### What the task asks
Show every line of the data where the word "radius" can be found.

Stored items:

-=-=-

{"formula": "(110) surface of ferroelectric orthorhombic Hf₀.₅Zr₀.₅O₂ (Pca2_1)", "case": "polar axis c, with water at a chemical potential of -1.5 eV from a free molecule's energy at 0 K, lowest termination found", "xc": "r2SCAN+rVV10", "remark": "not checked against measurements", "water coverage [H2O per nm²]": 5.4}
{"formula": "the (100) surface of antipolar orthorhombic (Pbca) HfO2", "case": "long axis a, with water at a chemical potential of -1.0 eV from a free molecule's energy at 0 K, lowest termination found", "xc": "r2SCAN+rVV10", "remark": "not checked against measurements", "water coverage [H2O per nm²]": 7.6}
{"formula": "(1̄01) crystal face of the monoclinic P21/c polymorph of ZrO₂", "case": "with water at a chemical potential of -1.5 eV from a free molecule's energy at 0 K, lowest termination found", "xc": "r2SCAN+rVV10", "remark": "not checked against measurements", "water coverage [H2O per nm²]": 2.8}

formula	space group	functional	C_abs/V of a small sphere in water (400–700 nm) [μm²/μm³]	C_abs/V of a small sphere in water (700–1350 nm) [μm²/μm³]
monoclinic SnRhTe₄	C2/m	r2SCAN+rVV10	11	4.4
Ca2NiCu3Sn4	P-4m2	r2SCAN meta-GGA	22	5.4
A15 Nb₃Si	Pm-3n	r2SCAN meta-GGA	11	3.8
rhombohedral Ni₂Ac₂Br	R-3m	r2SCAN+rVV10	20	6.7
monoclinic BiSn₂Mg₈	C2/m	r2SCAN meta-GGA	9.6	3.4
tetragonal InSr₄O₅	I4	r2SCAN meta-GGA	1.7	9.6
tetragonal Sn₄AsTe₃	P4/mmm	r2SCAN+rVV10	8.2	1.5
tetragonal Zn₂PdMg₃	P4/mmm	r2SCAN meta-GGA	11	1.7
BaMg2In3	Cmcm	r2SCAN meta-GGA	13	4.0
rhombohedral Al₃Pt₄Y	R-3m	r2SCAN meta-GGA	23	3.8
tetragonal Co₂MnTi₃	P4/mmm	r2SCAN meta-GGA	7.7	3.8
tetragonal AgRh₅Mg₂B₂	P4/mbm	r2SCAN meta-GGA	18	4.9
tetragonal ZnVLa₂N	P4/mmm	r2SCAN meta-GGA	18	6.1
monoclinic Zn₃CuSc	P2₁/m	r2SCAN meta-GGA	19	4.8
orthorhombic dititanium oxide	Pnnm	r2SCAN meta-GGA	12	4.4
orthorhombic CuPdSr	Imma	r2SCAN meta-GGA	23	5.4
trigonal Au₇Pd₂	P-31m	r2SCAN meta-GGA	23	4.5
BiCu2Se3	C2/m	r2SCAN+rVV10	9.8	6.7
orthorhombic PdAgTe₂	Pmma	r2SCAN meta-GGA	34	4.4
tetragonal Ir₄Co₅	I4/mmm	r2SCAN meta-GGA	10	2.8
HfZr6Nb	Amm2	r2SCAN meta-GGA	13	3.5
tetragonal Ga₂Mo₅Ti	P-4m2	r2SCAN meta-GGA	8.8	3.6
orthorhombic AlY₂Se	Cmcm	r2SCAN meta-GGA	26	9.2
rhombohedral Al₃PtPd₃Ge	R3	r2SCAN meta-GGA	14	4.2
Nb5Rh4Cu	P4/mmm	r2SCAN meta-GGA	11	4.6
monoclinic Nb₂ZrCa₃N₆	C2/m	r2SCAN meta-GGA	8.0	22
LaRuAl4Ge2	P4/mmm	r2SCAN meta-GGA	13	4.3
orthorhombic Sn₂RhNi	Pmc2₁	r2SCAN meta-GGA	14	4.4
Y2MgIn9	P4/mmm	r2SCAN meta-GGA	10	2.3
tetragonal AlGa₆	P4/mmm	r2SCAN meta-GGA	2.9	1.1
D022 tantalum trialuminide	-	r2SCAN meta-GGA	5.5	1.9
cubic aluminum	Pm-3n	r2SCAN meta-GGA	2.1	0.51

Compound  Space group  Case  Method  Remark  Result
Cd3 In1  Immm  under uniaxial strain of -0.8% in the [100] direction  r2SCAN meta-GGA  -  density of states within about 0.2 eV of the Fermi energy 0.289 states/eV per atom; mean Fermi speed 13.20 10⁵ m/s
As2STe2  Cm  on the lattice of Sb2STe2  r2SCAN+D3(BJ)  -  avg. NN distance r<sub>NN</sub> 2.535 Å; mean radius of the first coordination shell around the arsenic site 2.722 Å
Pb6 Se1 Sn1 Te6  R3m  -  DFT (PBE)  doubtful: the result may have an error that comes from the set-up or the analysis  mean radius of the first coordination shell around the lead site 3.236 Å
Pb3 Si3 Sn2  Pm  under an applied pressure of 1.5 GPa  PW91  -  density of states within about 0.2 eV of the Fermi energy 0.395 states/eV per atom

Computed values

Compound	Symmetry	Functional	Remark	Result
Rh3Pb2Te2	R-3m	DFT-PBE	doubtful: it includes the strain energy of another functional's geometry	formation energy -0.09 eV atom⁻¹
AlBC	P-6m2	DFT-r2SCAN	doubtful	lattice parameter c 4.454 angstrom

-=-=-

### Response to this task
As2STe2  Cm  on the lattice of Sb2STe2  r2SCAN+D3(BJ)  -  avg. NN distance r<sub>NN</sub> 2.535 Å; mean radius of the first coordination shell around the arsenic site 2.722 Å
Pb6 Se1 Sn1 Te6  R3m  -  DFT (PBE)  doubtful: the result may have an error that comes from the set-up or the analysis  mean radius of the first coordination shell around the lead site 3.236 Å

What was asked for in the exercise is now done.